| Exercise goal |
What lines of the data include the string "step"? Copy them all.

(Stored entries)
════
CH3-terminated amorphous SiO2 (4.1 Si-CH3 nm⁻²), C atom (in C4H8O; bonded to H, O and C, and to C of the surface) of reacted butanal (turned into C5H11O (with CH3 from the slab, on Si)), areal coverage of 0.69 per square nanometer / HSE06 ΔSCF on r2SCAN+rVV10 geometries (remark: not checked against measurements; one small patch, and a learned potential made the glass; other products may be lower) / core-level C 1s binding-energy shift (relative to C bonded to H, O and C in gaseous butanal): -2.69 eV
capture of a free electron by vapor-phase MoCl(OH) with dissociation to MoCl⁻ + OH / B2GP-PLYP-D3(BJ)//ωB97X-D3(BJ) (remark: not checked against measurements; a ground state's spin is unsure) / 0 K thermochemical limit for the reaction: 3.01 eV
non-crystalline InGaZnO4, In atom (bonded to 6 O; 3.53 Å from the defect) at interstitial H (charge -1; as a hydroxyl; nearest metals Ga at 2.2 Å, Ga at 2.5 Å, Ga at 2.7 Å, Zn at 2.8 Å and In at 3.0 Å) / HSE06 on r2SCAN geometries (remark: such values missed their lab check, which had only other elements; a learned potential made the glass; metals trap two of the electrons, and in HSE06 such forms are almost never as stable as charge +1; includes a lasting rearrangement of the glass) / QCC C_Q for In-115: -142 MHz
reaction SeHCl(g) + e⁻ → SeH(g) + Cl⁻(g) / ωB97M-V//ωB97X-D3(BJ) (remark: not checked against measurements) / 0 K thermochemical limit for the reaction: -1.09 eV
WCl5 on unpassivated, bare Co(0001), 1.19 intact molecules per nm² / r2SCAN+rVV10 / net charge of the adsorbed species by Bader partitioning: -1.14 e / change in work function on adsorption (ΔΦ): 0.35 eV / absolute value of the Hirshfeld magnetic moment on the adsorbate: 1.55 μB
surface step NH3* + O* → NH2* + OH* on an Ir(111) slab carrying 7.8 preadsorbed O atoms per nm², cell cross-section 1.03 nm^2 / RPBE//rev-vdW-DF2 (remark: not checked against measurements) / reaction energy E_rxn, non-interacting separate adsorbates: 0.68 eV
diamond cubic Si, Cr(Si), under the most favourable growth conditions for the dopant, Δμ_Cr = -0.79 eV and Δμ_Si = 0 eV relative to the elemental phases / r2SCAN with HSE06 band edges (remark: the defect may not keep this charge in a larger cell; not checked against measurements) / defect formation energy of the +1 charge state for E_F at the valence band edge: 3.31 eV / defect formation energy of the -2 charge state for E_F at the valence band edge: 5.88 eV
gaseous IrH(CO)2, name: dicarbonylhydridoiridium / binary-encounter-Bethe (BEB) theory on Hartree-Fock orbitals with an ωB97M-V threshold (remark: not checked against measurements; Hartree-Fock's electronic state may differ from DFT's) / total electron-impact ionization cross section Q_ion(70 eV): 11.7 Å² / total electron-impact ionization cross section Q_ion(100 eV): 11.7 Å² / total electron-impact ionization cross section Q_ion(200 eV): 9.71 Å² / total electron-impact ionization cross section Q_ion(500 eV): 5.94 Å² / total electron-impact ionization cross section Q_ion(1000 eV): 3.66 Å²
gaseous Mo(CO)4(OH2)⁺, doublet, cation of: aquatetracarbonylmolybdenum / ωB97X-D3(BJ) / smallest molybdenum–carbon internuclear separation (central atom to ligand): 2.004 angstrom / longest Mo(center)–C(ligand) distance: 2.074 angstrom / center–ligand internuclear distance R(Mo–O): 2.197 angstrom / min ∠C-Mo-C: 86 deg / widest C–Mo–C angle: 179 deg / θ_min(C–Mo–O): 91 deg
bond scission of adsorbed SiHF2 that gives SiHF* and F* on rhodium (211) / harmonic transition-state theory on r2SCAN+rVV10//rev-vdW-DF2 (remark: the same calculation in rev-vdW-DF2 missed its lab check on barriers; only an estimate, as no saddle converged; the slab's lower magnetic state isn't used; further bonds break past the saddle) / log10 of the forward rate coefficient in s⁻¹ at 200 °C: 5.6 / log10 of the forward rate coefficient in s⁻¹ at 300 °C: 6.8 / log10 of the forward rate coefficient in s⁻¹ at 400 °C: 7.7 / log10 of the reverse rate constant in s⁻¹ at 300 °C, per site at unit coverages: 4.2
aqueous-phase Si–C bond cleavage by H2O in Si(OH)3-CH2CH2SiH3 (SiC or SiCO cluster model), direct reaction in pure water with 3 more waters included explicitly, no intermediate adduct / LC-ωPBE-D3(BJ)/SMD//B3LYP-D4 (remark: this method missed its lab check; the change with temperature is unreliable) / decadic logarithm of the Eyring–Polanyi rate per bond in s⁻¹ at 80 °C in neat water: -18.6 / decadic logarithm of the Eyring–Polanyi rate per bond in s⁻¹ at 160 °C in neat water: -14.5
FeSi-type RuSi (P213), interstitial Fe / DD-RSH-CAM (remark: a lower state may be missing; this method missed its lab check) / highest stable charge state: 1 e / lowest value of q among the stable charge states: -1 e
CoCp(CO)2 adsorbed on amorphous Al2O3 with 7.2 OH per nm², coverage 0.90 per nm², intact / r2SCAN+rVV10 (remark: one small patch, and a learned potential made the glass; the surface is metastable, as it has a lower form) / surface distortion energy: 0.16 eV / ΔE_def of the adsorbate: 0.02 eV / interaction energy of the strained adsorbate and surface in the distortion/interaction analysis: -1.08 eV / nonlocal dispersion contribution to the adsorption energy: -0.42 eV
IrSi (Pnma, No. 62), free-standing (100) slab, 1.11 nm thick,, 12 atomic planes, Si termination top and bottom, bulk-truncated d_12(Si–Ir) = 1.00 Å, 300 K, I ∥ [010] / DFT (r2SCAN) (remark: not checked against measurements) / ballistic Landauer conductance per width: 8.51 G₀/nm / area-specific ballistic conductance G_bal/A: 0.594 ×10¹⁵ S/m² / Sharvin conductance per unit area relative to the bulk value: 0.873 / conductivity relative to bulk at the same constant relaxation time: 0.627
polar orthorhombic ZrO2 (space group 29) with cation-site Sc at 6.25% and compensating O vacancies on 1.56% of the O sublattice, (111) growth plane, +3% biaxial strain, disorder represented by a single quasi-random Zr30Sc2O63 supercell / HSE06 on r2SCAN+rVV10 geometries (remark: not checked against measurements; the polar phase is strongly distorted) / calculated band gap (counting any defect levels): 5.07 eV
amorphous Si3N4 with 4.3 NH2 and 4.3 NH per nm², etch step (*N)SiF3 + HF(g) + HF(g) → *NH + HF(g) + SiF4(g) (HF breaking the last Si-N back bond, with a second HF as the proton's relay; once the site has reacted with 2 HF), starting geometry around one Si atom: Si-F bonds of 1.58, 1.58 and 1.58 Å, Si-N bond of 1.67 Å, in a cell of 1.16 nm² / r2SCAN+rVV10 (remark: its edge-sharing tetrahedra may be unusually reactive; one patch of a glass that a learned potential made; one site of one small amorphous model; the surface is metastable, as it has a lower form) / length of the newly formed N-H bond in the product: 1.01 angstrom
════
| Response to this task |
surface step NH3* + O* → NH2* + OH* on an Ir(111) slab carrying 7.8 preadsorbed O atoms per nm², cell cross-section 1.03 nm^2 / RPBE//rev-vdW-DF2 (remark: not checked against measurements) / reaction energy E_rxn, non-interacting separate adsorbates: 0.68 eV
amorphous Si3N4 with 4.3 NH2 and 4.3 NH per nm², etch step (*N)SiF3 + HF(g) + HF(g) → *NH + HF(g) + SiF4(g) (HF breaking the last Si-N back bond, with a second HF as the proton's relay; once the site has reacted with 2 HF), starting geometry around one Si atom: Si-F bonds of 1.58, 1.58 and 1.58 Å, Si-N bond of 1.67 Å, in a cell of 1.16 nm² / r2SCAN+rVV10 (remark: its edge-sharing tetrahedra may be unusually reactive; one patch of a glass that a learned potential made; one site of one small amorphous model; the surface is metastable, as it has a lower form) / length of the newly formed N-H bond in the product: 1.01 angstrom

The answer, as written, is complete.